Problem to work on:
Search the entries below for "orthorhombic". Report each line where it occurs.
Information: Begin
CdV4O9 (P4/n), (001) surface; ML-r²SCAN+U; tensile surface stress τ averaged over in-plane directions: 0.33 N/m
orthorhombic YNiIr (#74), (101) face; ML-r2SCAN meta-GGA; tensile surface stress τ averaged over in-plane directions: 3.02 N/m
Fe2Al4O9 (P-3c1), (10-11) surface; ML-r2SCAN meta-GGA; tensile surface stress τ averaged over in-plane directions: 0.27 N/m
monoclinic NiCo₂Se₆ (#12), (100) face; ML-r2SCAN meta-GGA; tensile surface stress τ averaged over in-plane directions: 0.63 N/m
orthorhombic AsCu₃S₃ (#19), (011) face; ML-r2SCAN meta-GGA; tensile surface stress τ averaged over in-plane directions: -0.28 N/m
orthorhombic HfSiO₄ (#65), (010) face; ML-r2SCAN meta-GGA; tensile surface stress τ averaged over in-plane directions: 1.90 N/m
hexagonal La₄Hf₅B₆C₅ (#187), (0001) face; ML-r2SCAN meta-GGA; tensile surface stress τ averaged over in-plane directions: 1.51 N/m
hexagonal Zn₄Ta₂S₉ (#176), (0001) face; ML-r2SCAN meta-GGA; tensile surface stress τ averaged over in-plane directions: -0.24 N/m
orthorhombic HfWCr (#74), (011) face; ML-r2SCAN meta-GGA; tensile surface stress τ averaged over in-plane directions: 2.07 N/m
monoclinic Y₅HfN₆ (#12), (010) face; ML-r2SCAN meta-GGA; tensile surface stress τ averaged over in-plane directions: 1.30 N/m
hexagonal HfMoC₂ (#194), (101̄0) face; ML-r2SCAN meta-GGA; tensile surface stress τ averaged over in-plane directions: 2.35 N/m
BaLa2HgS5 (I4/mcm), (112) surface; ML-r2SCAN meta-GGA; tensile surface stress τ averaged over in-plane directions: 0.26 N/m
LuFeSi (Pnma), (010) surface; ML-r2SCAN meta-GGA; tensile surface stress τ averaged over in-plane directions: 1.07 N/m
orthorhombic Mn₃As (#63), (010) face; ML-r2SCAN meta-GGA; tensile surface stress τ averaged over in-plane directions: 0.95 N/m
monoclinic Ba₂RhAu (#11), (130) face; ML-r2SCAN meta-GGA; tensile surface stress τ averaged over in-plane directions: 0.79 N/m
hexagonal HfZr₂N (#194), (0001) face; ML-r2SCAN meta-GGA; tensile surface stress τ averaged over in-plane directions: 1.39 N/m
Information: End
Written reply:
orthorhombic YNiIr (#74), (101) face; ML-r2SCAN meta-GGA; tensile surface stress τ averaged over in-plane directions: 3.02 N/m
orthorhombic AsCu₃S₃ (#19), (011) face; ML-r2SCAN meta-GGA; tensile surface stress τ averaged over in-plane directions: -0.28 N/m
orthorhombic HfSiO₄ (#65), (010) face; ML-r2SCAN meta-GGA; tensile surface stress τ averaged over in-plane directions: 1.90 N/m
orthorhombic HfWCr (#74), (011) face; ML-r2SCAN meta-GGA; tensile surface stress τ averaged over in-plane directions: 2.07 N/m
orthorhombic Mn₃As (#63), (010) face; ML-r2SCAN meta-GGA; tensile surface stress τ averaged over in-plane directions: 0.95 N/m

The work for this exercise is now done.